ACTIVITY -
Please state how many lines in the records below contain the word "left"; the number alone is the answer.

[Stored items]
# A fitted model's guesses

ML-r²SCAN+rVV10 with HSE06 band edges run on α-GaGeTe(0001)/orthorhombic neodymium gallate (110) heterojunction (remark: 4f levels left out) finished: valence band discontinuity ΔEv (positive if higher in the film) = 2.78 eV
ML-r²SCAN+rVV10 with HSE06 band edges run on rhombohedral cadmium chloride (0001)/cubic SiGe(110) heterojunction, coincidence cell 2 finished: valence band discontinuity ΔEv (positive if higher in the film) = -3.78 eV
ML-r²SCAN+rVV10 with HSE06 band edges run on Fm-3m NaBr(110) on Pmc21 InGaN2(100) [wurtzite (11-20)], fit 2 finished: valence band discontinuity ΔEv (positive if higher in the film) = -2.00 eV
ML-r²SCAN+rVV10 with HSE06 band edges run on rhombohedral RbTbS2(10-14)/silica(101) [P4_12_12] heterojunction (remark: 4f levels left out) finished: valence band discontinuity ΔEv (positive if higher in the film) = 3.05 eV
ML-r²SCAN+rVV10 with HSE06 band edges run on rhombohedral sodium nitrate (10-14)/titanium dioxide (101) [P4_2/mnm] heterojunction finished: valence band discontinuity ΔEv (positive if higher in the film) = -1.51 eV
ML-r²SCAN+rVV10 with HSE06 band edges run on rhombohedral RbYS2(11-20)/orthorhombic molybdenum trioxide (100) heterojunction finished: valence band discontinuity ΔEv (positive if higher in the film) = 2.64 eV
ML-r²SCAN+rVV10 with HSE06 band edges run on C2/m Ga2O3(100) on R-3m YOF(0001) finished: valence band discontinuity ΔEv (positive if higher in the film) = -0.24 eV
ML-r²SCAN+rVV10 with HSE06 band edges run on orthorhombic cesium peroxide (011)/cubic copper niobium sulfide (110) heterojunction finished: valence band discontinuity ΔEv (positive if higher in the film) = 1.09 eV
ML-r²SCAN+rVV10 with HSE06 band edges run on γ-AgI(100)/cubic strontium zirconate (100) heterojunction finished: valence band discontinuity ΔEv (positive if higher in the film) = 1.25 eV
ML-r²SCAN+rVV10 with HSE06 band edges run on Immm Sr2PdO3(001) on I4/mmm Bi2O2Se(103) finished: valence band discontinuity ΔEv (positive if higher in the film) = -0.07 eV
ML-r²SCAN+rVV10 with HSE06 band edges run on cubic lithium chloride (100)/tetragonal germanium dioxide (110) heterojunction finished: valence band discontinuity ΔEv (positive if higher in the film) = 0.95 eV
ML-r²SCAN+rVV10 with HSE06 band edges run on P21/c La2SiO5(010) on P-3m1 La2O2S(01-11) finished: valence band discontinuity ΔEv (positive if higher in the film) = -1.23 eV
ML-r²SCAN+rVV10 with HSE06 band edges run on hexagonal silver cobalt oxide (10-12)/hexagonal molybdenum ditelluride (0001) heterojunction finished: valence band discontinuity ΔEv (positive if higher in the film) = -0.76 eV
ML-r²SCAN+rVV10 with HSE06 band edges run on tetragonal manganese dioxide (110)/tetragonal BaAu2O4(112) heterojunction finished: valence band discontinuity ΔEv (positive if higher in the film) = -0.28 eV
ML-r²SCAN+rVV10 with HSE06 band edges run on orthorhombic indium(I) bromide (010)/half-Heusler VFeSb(110) heterojunction finished: valence band discontinuity ΔEv (positive if higher in the film) = -0.18 eV
ML-r²SCAN+rVV10 with HSE06 band edges run on cubic silver bromide (100)/tetragonal Ga2AsP(001) [zincblende (100)] heterojunction finished: valence band discontinuity ΔEv (positive if higher in the film) = -0.90 eV
ML-r²SCAN+rVV10 with HSE06 band edges run on indium monoselenide (0001) [P-6m2]/orthorhombic lead zirconate (100) heterojunction finished: valence band discontinuity ΔEv (positive if higher in the film) = -0.12 eV
ML-r²SCAN+rVV10 with HSE06 band edges run on tetragonal tungsten trioxide (001)/orthorhombic strontium pyrotantalate (010) heterojunction finished: valence band discontinuity ΔEv (positive if higher in the film) = -1.48 eV
ML-r²SCAN+rVV10 with HSE06 band edges run on cubic magnesium germanide (110)/rock-salt potassium iodide (110) heterojunction finished: valence band discontinuity ΔEv (positive if higher in the film) = 3.58 eV
ML-r²SCAN+rVV10 with HSE06 band edges run on c-BN(110)/cubic SnF3(100) heterojunction finished: valence band discontinuity ΔEv (positive if higher in the film) = 0.38 eV
ML-r²SCAN+rVV10 with HSE06 band edges run on orthorhombic BaB2Se6(001)/cubic carbon(100) heterojunction finished: valence band discontinuity ΔEv (positive if higher in the film) = 0.36 eV
ML-r²SCAN+rVV10 with HSE06 band edges run on trigonal SrMg2N2(10-11)/cubic gallium antimonide (110) heterojunction finished: valence band discontinuity ΔEv (positive if higher in the film) = -0.53 eV
ML-r²SCAN+rVV10 with HSE06 band edges run on tetragonal Ba4Sb2O(101)/rhombohedral MgB9N(0001) heterojunction, coincidence cell 2 finished: valence band discontinuity ΔEv (positive if higher in the film) = 0.67 eV
ML-r²SCAN+rVV10 with HSE06 band edges run on cubic germanium(100)/paraelectric barium aluminate (0001) heterojunction finished: valence band discontinuity ΔEv (positive if higher in the film) = 4.05 eV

{"compound": "amorphous Sb37S50Te13", "method": "an ML model of a learned potential", "ρ_mass [g/cm³]": 4.50}
{"compound": "ScAg8Al4", "space_group": "I4/mmm", "method": "ML-r2SCAN meta-GGA", "Drude plasma frequency [eV]": 4.63}
{"compound": "osmium tetroxide", "space_group": "I-42m", "method": "ML-r²SCAN+rVV10", "hole mass [m_e]": 5.6}
{"compound": "amorphous Al39Se25Y23Ti13 oxide", "method": "ML-HSE06 hybrid DFT", "remark": "a learned potential made the glass", "predicted E_g including tail states [eV]": 4.51}
{"compound": "zinc", "space_group": "I-43m", "system": "Ga in dilute solid solution", "method": "ML-r2SCAN meta-GGA", "solution energy referenced to the solute's elemental chemical potential [eV]": 0.13}
{"compound": "Hf6IrSi2", "space_group": "P-62m", "method": "ML-r²SCAN+rVV10", "predicted energy gap [eV]": 0.00}
{"compound": "TmSbO3", "space_group": "Pnma", "method": "ML-r²SCAN+U", "m_e* [m_e]": 0.95}
{"compound": "Ra2CdBi2", "space_group": "Cmc21", "method": "ML-r²SCAN+rVV10", "hole mass [m_e]": 0.37}
{"compound": "amorphous Si13Sb7Se53Te27", "method": "ML-r²SCAN+D3", "remark": "a learned potential made the glass", "predicted band gap E_g excluding band-tail states [eV]": 1.34}
{"compound": "Cu2ZnGeTeO3", "space_group": "P1", "system": "neutral Te vacancy, Te-rich", "method": "ML-r2SCAN meta-GGA", "ΔE_f [eV]": 1.64}
{"compound": "junction between In0.625Al0.25Ga0.125As and InP0.5625As0.4375 grown on In0.6875Al0.3125As(001)", "method": "ML-HSE06 + spin-orbit coupling", "remark": "this method failed a lab check", "band offset VBM(In0.625Al0.25Ga0.125As) − VBM(InAs0.4375P0.5625) [eV]": 0.09}
{"compound": "BaAs2Pt2", "space_group": "P4/mbm", "system": "(100) surface", "method": "ML-r2SCAN meta-GGA", "specific surface energy [J/m2]": 0.57}
{"compound": "(0001)-oriented ZrTi2Te6 surface", "space_group": "P-31m", "method": "ML-r²SCAN+rVV10", "work function φ [eV]": 5.02}
{"compound": "titanium (0001) contact to ML phosphorene", "method": "ML-r²SCAN+rVV10 with HSE06 band edges", "remark": "this method failed a lab check", "Schottky barrier Φ_n [eV]": 0.84}
{"compound": "MgZr3Nb4Co2Sn3", "space_group": "I4/mmm", "method": "ML-r2SCAN meta-GGA", "predicted energy gap [eV]": 0.00}
{"compound": "potassium hexafluorogermanate", "space_group": "P321", "method": "ML-r²SCAN+rVV10", "bulk modulus B_0 [GPa]": 32.3}
{"compound": "Si25.4Sc11.9O50.8N11.9 glass", "method": "ML-HSE06 hybrid DFT", "remark": "a learned potential made the glass", "predicted E_g including tail states [eV]": 4.52}
{"compound": "amorphous Ba52Hf24Pb20Sc4 oxynitride with 14% N", "method": "ML-r²SCAN with HSE06's shift", "remark": "a learned potential made the glass; this method failed a lab check", "predicted Tauc bandgap E_g [eV]": 3.03}
{"compound": "MgCoCr4O8", "space_group": "I-4m2", "method": "ML-r²SCAN+U", "hole mass [m_e]": 6.4}
{"compound": "ZnGa2SiO6", "space_group": "Pbcm", "system": "zinc vacancy defect", "method": "ML-r²SCAN with HSE06 band edges", "remark": "further charges may be stable", "trap level E_t − E_v (+/0) [eV]": 1.02}
{"compound": "Nb5WNi2B6", "space_group": "I4/mmm", "method": "ML-r2SCAN meta-GGA", "bulk modulus B_0 [GPa]": 279}
{"compound": "crystalline Zr3Al on a-HfO2", "method": "ML-r2SCAN meta-GGA", "remark": "a learned potential made the glass", "W_sep (unrelaxed) [J/m2]": 3.64}
{"compound": "Cmce gallium (111) on a R3m barium titanate (11-20) substrate", "method": "ML-r²SCAN+rVV10", "remark": "this method failed a lab check", "work per unit area to separate the interface into two free surfaces [J/m2]": 0.99}
{"compound": "junction between gallium antimonide and Ga0.625Al0.375Sb grown on In0.75Al0.25As(001)", "method": "ML-HSE06 + spin-orbit coupling", "remark": "this method failed a lab check", "band offset CBM(Al0.375Ga0.625Sb) − CBM(GaSb) [eV]": 0.16}
{"compound": "(11-20)-oriented Li3CrIn2Te6 surface", "space_group": "R3m", "method": "ML-r2SCAN meta-GGA", "work function φ [eV]": 4.99}
{"compound": "VSi2 on β-Ga2O3(001)", "method": "ML-r2SCAN meta-GGA", "interface energy E_int [J/m2]": 1.37}
{"compound": "K6TaNb5O18", "space_group": "Pmm2", "method": "ML-r2SCAN meta-GGA", "predicted energy gap [eV]": 2.21}
{"compound": "GaAs/In0.375Ga0.625As on GaAs(110)", "method": "ML-HSE06 + spin-orbit coupling", "remark": "this method failed a lab check", "band offset VBM(GaAs) − VBM(In0.375Ga0.625As) [eV]": -0.20}
{"compound": "Ga6ThTe8", "space_group": "P63/mmc", "method": "ML-r²SCAN and r²SCAN+rVV10", "low-frequency dielectric constant": 11.7}
{"compound": "Ga(010) on LiGaO2(010) (β-NaFeO2 structure)", "method": "ML-r²SCAN+rVV10 with HSE06 band edges", "Schottky barrier Φ_n [eV]": 1.36}
{"compound": "(100)-oriented RbPdPSe4 surface", "space_group": "I4/mcm", "system": "from the bulk band edges", "method": "ML-HSE06 hybrid DFT", "VBM depth below vacuum [eV]": 5.99}
{"compound": "GeAsSbTeSe glass (atomic ratio Ge:As:Sb:Te:Se = 10:26:20:24:20)", "method": "ML-HSE06 hybrid DFT", "remark": "a learned potential made the glass", "predicted band gap E_g excluding band-tail states [eV]": 1.51}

{"formula": "silicon hafnium lanthanum oxide glass (Si₀.₄₇Hf₀.₂₈La₀.₂₅O₁.₈₇₅)", "xc": "ML-r2SCAN with HSE06's shift", "remark": "a learned potential made the glass; this method failed a lab check", "estimated optical band gap (Tauc) [eV]": 6.15}
{"formula": "silicon strontium magnesium oxide glass (Si₀.₇₄Sr₀.₁₈Mg₀.₀₈O₁.₇₄)", "xc": "ML-r2SCAN with HSE06's shift", "remark": "a learned potential made the glass; this method failed a lab check", "estimated optical band gap (Tauc) [eV]": 6.53}
{"formula": "Se-Te-Si-Ge glass (16 at.% Te, 9 at.% Si and 8 at.% Ge, balance Se)", "xc": "ML-r2SCAN with HSE06's shift", "remark": "a learned potential made the glass; this method failed a lab check", "estimated optical band gap (Tauc) [eV]": 1.33}
{"formula": "aluminum titanium lanthanum oxide glass (Al₀.₆₉Ti₀.₁₇La₀.₁₄O₁.₅₈₅)", "xc": "ML-r2SCAN with HSE06's shift", "remark": "a learned potential made the glass; this method failed a lab check", "estimated optical band gap (Tauc) [eV]": 4.55}
{"formula": "amorphous Hf–Y–O (22.4 at.% Hf, 13.1 at.% Y and 64.5 at.% O)", "xc": "ML-r2SCAN with HSE06's shift", "remark": "a learned potential made the glass; this method failed a lab check", "estimated optical band gap (Tauc) [eV]": 5.49}
{"formula": "Ge-As-In-Te glass (26 at.% As, 26 at.% In and 19 at.% Te, balance Ge)", "xc": "ML-r2SCAN with HSE06's shift", "remark": "a learned potential made the glass; this method failed a lab check", "estimated optical band gap (Tauc) [eV]": 0.34}
{"formula": "TeZrLaON glass (20.2 at.% Te, 15.6 at.% Zr, 3.1 at.% La, 30.5 at.% O and 30.5 at.% N)", "xc": "ML-r2SCAN with HSE06's shift", "remark": "a learned potential made the glass; this method failed a lab check", "estimated optical band gap (Tauc) [eV]": 2.62}
{"formula": "amorphous Si49B25Al18La8 oxide", "xc": "ML-r2SCAN with HSE06's shift", "remark": "a learned potential made the glass; this method failed a lab check", "estimated optical band gap (Tauc) [eV]": 6.79}
{"formula": "MgAlON glass (45.2 at.% Mg, 4.5 at.% Al, 47.3 at.% O and 3 at.% N)", "xc": "ML-r2SCAN with HSE06's shift", "remark": "a learned potential made the glass; this method failed a lab check", "estimated optical band gap (Tauc) [eV]": 3.68}
{"formula": "amorphous Ta69W16Zr10Bi5 oxide", "xc": "ML-r2SCAN with HSE06's shift", "remark": "a learned potential made the glass; this method failed a lab check", "estimated optical band gap (Tauc) [eV]": 4.27}
{"formula": "amorphous Mg66Si34 oxynitride with 47% N", "xc": "ML-r2SCAN with HSE06's shift", "remark": "a learned potential made the glass; this method failed a lab check", "estimated optical band gap (Tauc) [eV]": 4.03}
{"formula": "Se-Bi-Si glass (31 at.% Bi and 14 at.% Si, balance Se)", "xc": "ML-r2SCAN with HSE06's shift", "remark": "a learned potential made the glass; this method failed a lab check", "estimated optical band gap (Tauc) [eV]": 1.41}
{"formula": "silicon bismuth niobium oxide glass (Si₀.₅₃Bi₀.₂₅Nb₀.₂₂O₁.₉₈₅)", "xc": "ML-r2SCAN with HSE06's shift", "remark": "a learned potential made the glass; this method failed a lab check", "estimated optical band gap (Tauc) [eV]": 4.33}
{"formula": "Se-Sb-Ag glass (28 at.% Sb and 9 at.% Ag, balance Se)", "xc": "ML-r2SCAN with HSE06's shift", "remark": "a learned potential made the glass; this method failed a lab check", "estimated optical band gap (Tauc) [eV]": 1.13}
{"formula": "SiLaBON glass (29.6 at.% Si, 8 at.% La, 2.4 at.% B, 30 at.% O and 30 at.% N)", "xc": "ML-r2SCAN with HSE06's shift", "remark": "a learned potential made the glass; this method failed a lab check", "estimated optical band gap (Tauc) [eV]": 4.70}
{"formula": "amorphous Si70La16Ti9Zr5 oxide", "xc": "ML-r2SCAN with HSE06's shift", "remark": "a learned potential made the glass; this method failed a lab check", "estimated optical band gap (Tauc) [eV]": 4.89}
{"formula": "silicon lutetium niobium oxide glass (Si₀.₄₃Lu₀.₃₄Nb₀.₂₃O₁.₉₄₅)", "xc": "ML-r2SCAN with HSE06's shift", "remark": "a learned potential made the glass; this method failed a lab check", "estimated optical band gap (Tauc) [eV]": 4.63}
{"formula": "aluminum boron titanium oxide glass (Al₀.₆₂B₀.₂₂Ti₀.₁₆O₁.₅₈)", "xc": "ML-r2SCAN with HSE06's shift", "remark": "a learned potential made the glass; this method failed a lab check", "estimated optical band gap (Tauc) [eV]": 4.31}
{"formula": "tungsten potassium aluminum oxide glass (W₀.₄₈K₀.₃₉Al₀.₁₃O₁.₈₃)", "xc": "ML-r2SCAN with HSE06's shift", "remark": "a learned potential made the glass; this method failed a lab check", "estimated optical band gap (Tauc) [eV]": 4.67}
{"formula": "Se-S-Si glass (40 at.% S and 13 at.% Si, balance Se)", "xc": "ML-r2SCAN with HSE06's shift", "remark": "a learned potential made the glass; this method failed a lab check", "estimated optical band gap (Tauc) [eV]": 1.87}
{"formula": "P-Te-Ni-As glass (24 at.% Te, 18 at.% Ni and 11 at.% As, balance P)", "xc": "ML-r2SCAN with HSE06's shift", "remark": "a learned potential made the glass; this method failed a lab check", "estimated optical band gap (Tauc) [eV]": 0.93}
{"formula": "calcium silicon zirconium oxide glass (Ca₀.₅₁Si₀.₃₄Zr₀.₁₅O₁.₄₉)", "xc": "ML-r2SCAN with HSE06's shift", "remark": "a learned potential made the glass; this method failed a lab check", "estimated optical band gap (Tauc) [eV]": 5.73}
{"formula": "amorphous Si86Sr11Ba3 oxynitride with 66% N", "xc": "ML-r2SCAN with HSE06's shift", "remark": "a learned potential made the glass; this method failed a lab check", "estimated optical band gap (Tauc) [eV]": 4.72}
{"formula": "amorphous Ni52Ti48 oxide", "xc": "ML-r2SCAN with HSE06's shift", "remark": "a learned potential made the glass; this method failed a lab check", "estimated optical band gap (Tauc) [eV]": 3.94}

TASK SOLUTION -
2